_HOW TO COMPLETE THIS TASK_
Bring together copies of the lines in the data below that contain the word "neighbors".

_DATA RECORDS_
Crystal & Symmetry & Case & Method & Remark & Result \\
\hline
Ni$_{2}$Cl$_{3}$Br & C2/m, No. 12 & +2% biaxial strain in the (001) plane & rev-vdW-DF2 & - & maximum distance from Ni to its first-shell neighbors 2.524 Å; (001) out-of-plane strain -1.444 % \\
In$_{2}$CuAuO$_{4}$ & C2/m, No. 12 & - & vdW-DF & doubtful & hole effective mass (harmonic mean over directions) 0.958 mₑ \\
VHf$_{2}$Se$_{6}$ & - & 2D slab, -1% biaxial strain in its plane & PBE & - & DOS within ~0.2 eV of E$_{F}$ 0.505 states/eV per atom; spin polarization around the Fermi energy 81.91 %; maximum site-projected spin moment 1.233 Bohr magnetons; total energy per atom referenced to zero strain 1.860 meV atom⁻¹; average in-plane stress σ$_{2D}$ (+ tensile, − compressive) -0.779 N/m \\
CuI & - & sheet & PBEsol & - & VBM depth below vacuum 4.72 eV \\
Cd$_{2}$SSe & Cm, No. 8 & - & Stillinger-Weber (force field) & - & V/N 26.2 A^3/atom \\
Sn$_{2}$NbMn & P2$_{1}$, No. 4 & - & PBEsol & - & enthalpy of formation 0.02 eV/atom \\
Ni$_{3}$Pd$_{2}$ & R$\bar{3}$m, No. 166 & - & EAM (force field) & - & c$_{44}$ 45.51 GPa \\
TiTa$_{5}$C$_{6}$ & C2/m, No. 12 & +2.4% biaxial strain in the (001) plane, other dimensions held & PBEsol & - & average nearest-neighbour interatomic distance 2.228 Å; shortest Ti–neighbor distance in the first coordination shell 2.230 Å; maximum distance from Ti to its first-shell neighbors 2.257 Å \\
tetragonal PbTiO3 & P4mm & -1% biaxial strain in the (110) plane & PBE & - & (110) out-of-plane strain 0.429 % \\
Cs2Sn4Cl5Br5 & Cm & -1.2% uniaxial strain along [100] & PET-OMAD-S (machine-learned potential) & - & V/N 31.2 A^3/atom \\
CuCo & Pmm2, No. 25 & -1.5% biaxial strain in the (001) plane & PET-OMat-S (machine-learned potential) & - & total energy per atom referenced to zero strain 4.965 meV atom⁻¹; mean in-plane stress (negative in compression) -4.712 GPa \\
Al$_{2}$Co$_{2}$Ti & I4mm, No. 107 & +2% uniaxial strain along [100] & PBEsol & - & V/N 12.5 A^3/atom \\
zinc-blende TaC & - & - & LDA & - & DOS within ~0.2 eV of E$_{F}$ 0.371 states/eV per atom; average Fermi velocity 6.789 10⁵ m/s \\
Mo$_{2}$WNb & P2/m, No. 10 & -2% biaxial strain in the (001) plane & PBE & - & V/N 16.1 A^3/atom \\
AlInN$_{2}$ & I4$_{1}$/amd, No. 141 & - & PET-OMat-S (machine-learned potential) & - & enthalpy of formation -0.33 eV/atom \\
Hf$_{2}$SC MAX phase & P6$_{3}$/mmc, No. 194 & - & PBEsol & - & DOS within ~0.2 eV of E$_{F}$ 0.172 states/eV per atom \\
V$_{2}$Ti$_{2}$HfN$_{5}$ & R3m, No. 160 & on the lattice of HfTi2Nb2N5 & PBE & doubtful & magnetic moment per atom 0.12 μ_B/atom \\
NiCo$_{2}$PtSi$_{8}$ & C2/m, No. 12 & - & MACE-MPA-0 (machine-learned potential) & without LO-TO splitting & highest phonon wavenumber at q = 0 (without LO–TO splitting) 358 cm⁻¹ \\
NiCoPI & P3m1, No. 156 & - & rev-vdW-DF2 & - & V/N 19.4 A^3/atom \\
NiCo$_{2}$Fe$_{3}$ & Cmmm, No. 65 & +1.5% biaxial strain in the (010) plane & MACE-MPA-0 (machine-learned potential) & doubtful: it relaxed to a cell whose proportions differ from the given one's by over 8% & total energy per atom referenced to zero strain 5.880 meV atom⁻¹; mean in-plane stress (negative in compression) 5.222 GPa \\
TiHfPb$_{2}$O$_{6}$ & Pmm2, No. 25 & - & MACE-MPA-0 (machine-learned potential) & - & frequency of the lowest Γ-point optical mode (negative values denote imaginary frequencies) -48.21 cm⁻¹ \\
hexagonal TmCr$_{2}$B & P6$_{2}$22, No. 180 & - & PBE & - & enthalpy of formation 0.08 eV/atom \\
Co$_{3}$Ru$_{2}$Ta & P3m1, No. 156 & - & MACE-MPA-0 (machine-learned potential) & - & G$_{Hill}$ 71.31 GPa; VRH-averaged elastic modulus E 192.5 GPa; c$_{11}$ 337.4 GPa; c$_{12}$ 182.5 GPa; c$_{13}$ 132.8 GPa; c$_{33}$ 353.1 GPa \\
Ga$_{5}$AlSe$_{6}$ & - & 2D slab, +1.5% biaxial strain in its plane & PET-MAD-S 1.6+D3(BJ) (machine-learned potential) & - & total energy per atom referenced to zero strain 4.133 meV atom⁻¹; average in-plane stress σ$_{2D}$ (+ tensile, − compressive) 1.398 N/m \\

---

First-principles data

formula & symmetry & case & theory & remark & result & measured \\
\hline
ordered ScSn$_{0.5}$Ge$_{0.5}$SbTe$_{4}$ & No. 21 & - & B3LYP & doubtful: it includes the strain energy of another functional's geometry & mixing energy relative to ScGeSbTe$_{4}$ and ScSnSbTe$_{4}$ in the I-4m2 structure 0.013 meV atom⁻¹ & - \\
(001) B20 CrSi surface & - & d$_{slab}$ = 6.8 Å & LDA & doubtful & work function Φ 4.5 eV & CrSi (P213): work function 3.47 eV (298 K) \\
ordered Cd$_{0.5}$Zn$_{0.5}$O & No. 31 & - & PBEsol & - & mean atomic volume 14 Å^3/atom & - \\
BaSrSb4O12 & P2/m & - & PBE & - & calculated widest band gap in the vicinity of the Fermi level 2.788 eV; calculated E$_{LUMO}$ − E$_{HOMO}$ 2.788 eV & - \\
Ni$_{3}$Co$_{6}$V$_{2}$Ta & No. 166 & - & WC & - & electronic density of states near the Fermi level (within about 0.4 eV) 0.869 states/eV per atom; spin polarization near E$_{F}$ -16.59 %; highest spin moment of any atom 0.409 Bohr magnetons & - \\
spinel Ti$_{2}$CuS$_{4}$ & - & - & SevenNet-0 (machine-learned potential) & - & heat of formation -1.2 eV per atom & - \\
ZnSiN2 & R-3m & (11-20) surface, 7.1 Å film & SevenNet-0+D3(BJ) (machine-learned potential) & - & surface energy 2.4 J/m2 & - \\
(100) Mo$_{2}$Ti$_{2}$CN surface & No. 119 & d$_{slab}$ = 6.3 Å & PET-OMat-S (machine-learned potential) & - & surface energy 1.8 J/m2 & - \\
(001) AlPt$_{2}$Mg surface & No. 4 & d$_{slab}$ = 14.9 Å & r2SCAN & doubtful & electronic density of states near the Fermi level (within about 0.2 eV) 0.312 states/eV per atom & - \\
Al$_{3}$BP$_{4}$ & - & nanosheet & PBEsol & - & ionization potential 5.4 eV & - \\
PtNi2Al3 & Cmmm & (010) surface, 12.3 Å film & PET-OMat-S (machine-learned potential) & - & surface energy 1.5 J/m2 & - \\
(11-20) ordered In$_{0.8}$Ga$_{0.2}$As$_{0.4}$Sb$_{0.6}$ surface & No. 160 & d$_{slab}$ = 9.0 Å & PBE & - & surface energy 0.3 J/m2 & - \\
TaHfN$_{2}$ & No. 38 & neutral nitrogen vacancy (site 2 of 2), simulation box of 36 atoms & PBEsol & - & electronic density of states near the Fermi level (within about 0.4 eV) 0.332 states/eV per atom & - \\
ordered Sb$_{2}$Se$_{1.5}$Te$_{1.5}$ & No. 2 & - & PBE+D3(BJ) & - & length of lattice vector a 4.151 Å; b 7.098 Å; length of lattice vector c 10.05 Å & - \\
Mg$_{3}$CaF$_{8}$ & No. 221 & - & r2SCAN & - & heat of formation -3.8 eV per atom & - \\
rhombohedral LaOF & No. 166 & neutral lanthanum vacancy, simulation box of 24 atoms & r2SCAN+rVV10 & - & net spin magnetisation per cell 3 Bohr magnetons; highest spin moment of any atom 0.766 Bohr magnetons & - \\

---

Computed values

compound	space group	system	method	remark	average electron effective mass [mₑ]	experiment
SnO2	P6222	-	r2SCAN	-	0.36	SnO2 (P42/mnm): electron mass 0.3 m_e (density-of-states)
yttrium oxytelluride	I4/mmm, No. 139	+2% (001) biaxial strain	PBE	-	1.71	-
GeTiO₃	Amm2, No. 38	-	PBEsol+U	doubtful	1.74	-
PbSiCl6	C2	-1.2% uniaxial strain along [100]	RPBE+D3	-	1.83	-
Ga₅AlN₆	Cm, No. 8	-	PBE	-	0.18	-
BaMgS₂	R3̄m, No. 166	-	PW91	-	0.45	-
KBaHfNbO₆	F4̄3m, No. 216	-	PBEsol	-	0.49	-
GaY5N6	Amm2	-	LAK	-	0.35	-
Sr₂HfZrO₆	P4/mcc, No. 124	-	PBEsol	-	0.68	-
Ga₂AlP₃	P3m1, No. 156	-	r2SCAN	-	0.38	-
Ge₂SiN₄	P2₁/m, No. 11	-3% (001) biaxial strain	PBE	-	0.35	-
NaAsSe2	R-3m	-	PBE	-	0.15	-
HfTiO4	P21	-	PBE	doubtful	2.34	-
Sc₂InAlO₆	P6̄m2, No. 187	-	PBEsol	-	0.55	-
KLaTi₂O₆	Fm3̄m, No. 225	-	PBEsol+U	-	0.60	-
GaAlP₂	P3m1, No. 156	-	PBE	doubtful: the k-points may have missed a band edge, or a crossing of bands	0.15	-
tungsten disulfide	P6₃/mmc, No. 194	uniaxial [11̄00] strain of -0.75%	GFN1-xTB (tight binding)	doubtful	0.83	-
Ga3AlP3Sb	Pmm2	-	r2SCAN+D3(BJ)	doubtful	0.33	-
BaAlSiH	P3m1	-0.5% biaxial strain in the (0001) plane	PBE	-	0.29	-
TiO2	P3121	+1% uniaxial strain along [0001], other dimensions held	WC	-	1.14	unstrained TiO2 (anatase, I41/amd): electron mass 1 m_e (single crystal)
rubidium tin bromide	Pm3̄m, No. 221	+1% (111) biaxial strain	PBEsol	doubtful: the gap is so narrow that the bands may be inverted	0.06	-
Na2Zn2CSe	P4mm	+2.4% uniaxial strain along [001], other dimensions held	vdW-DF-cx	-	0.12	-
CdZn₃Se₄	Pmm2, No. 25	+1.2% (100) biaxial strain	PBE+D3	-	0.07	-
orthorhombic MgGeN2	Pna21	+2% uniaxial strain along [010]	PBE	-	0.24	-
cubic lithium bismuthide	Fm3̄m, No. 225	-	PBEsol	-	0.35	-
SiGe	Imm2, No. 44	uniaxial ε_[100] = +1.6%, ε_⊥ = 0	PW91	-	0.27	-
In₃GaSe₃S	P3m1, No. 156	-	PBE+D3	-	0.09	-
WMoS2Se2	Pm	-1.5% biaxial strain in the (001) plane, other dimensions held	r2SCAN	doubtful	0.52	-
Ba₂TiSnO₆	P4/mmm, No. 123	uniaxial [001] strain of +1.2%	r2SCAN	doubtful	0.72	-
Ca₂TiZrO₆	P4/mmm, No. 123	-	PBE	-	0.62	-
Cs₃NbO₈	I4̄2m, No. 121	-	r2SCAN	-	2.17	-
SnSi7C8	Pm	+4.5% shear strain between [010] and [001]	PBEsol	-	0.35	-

_RESULT OF THE EXERCISE_
Ni$_{2}$Cl$_{3}$Br & C2/m, No. 12 & +2% biaxial strain in the (001) plane & rev-vdW-DF2 & - & maximum distance from Ni to its first-shell neighbors 2.524 Å; (001) out-of-plane strain -1.444 % \\
TiTa$_{5}$C$_{6}$ & C2/m, No. 12 & +2.4% biaxial strain in the (001) plane, other dimensions held & PBEsol & - & average nearest-neighbour interatomic distance 2.228 Å; shortest Ti–neighbor distance in the first coordination shell 2.230 Å; maximum distance from Ti to its first-shell neighbors 2.257 Å \\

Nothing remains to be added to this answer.